> _Task directions_: Which lines hold the string "heat"? Copy each of them from the material below.

> _Data_:
● ● ● ● ●
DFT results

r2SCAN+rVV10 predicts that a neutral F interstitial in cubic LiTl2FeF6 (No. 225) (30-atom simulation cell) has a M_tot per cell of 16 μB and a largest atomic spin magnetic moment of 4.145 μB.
● ● ● ● ●
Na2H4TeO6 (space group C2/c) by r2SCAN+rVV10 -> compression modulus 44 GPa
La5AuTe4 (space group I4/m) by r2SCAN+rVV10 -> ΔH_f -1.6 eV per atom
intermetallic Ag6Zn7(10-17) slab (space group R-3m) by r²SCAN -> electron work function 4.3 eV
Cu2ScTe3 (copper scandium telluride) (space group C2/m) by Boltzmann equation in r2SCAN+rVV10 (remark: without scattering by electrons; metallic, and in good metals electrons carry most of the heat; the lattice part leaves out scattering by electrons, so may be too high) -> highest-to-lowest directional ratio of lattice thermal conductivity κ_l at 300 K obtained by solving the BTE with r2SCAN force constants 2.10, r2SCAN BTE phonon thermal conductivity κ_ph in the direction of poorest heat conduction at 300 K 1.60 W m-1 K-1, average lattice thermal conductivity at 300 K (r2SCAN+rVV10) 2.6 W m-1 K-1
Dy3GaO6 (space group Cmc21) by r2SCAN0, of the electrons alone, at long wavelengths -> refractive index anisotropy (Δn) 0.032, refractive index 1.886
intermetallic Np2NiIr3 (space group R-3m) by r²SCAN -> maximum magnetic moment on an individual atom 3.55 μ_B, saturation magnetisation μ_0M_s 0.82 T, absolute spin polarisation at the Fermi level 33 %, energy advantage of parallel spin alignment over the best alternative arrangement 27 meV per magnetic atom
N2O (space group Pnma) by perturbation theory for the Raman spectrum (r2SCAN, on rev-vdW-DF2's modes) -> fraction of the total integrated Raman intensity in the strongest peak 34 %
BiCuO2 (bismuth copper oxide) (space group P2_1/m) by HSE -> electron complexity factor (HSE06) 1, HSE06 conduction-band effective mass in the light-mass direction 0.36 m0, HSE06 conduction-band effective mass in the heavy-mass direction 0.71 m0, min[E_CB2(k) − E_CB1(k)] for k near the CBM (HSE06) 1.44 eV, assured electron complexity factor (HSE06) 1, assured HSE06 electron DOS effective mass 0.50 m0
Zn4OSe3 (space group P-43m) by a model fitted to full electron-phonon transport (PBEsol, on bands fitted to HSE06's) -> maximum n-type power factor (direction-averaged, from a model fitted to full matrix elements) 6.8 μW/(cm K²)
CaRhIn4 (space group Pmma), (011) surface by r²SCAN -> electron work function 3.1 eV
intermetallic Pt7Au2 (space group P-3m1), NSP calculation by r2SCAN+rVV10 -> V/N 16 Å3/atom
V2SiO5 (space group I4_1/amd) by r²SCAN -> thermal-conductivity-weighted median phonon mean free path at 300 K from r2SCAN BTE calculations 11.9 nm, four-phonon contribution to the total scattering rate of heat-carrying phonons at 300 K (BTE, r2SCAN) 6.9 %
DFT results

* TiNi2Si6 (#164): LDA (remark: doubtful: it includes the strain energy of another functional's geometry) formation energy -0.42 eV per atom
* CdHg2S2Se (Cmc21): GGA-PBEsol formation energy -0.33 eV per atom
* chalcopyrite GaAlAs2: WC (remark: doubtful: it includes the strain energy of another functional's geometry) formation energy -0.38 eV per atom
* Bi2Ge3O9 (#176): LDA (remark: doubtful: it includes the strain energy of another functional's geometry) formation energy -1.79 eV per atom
● ● ● ● ●
> _Task result_:
Cu2ScTe3 (copper scandium telluride) (space group C2/m) by Boltzmann equation in r2SCAN+rVV10 (remark: without scattering by electrons; metallic, and in good metals electrons carry most of the heat; the lattice part leaves out scattering by electrons, so may be too high) -> highest-to-lowest directional ratio of lattice thermal conductivity κ_l at 300 K obtained by solving the BTE with r2SCAN force constants 2.10, r2SCAN BTE phonon thermal conductivity κ_ph in the direction of poorest heat conduction at 300 K 1.60 W m-1 K-1, average lattice thermal conductivity at 300 K (r2SCAN+rVV10) 2.6 W m-1 K-1
V2SiO5 (space group I4_1/amd) by r²SCAN -> thermal-conductivity-weighted median phonon mean free path at 300 K from r2SCAN BTE calculations 11.9 nm, four-phonon contribution to the total scattering rate of heat-carrying phonons at 300 K (BTE, r2SCAN) 6.9 %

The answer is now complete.